**What needs to be done**
What is needed here is an exact repetition of the records below, beginning at the line that has "electronic permittivity 3.6" and stopping after the line that has "magnesium rhodium arsenide".

**Records provided**
crystal  symmetry  case  functional  remark  result
TiNbO3  Pnma  -  ML-r2SCAN+U and HSE06  -  electronic permittivity 9
K3Zn(CO3)(VO4)  P2_1/m, No. 11  -  ML-r2SCAN+U  -  estimated band gap 3.7 eV
amorphous Si0.74Zn0.17Zr0.09O1.83  -  -  ML-r2SCAN+rVV10  a learned potential made the glass  formation energy -2.8 eV/atom
film of orthorhombic ZrSi(010) on cubic KBr(100)  -  -  ML-r2SCAN+rVV10 with HSE06 band edges  this method failed a lab check  electron barrier 2.2 eV
Pb3HfO8  P-421m  at 300 K  ML-r2SCAN  -  isotopically pure lattice thermal conductivity 6 W/(m K)
Er2In2Se3S  C2, No. 5  -  ML-HSE06+D3  4f levels left out  estimated band gap 1.1 eV
NaSc2CuAs6O13  Cmc2_1, No. 36  -  ML-HSE06  -  electronic permittivity 3.6
magnesium rhodium arsenide Mg3Rh2As2  C2/m, No. 12  (20-1) face  ML-r2SCAN  -  work function 3.4 eV
NiZn on a 3C-SiC(110) substrate  -  -  ML-r2SCAN with HSE06 band edges  this method failed a lab check  electron barrier 0.7 eV
BaP3VO11  P21/c  -  ML-r2SCAN  -  estimated band gap 1.7 eV
amorphous Ga14S61Sb25  -  -  ML-r2SCAN+D3  a learned potential made the glass  estimated gap without tail states 1.8 eV
amorphous Ga27Si34Te39  -  -  ML-r2SCAN with HSE06's shift  a learned potential made the glass; this method failed a lab check  estimated Tauc gap 0.9 eV
junction between Si0.8125Ge0.15625Sn0.03125 and Ge0.125Si0.875 (substrate: Si0.75Ge0.25(001))  -  -  ML-HSE06+SOC  this method failed a lab check  hole barrier from the first layer into the second 0.1 eV
amorphous Al0.55Ga0.45O1.5  -  -  ML-r2SCAN  a learned potential made the glass  static dielectric constant 10
2L-Nb3RuS8  -  -  ML-r2SCAN+rVV10  this method failed a lab check  work of separation 0.36 J/m²
Y4PtO4(PO4)3  R-3m  -  ML-r2SCAN  -  electronic permittivity by r2SCAN 4.1
HgCd2Te2Se  Cmc2_1, No. 36  N_Se  ML-HSE06  further charges may be stable  transition level above valence band (0/-1) 0.0 eV
zirconium iron telluride ZrFe3Te6  P6_3/mcm, No. 193  -  ML-r2SCAN  -  estimated band gap 0.0 eV
tantalum thallium vanadium telluride TaTl9V2Te12  I-43m, No. 217  -  ML-DD-r2SCANH with spin-orbit coupling  -  estimated band gap 1.4 eV
La6AuTe5  P-3m1  -  ML-r2SCAN  -  shear modulus 24 GPa
Ba6Sb2Te3  P42_12, No. 90  -  ML-r2SCAN+rVV10  without LO-TO splitting  highest zone-center phonon frequency 134 cm-1
amorphous Si48La37Sc15 oxynitride with 30% N  -  -  ML-r2SCAN  a learned potential made the glass  estimated gap with tail states 3.2 eV
YAu on a ZnSe(110) substrate  -  -  ML-r2SCAN  -  interface energy -1.1 J/m²
CoMnSiO4(110) surface  Pnma, No. 62  -  ML-r2SCAN+U  -  ionization energy 5.6 eV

**Response**
NaSc2CuAs6O13  Cmc2_1, No. 36  -  ML-HSE06  -  electronic permittivity 3.6
magnesium rhodium arsenide Mg3Rh2As2  C2/m, No. 12  (20-1) face  ML-r2SCAN  -  work function 3.4 eV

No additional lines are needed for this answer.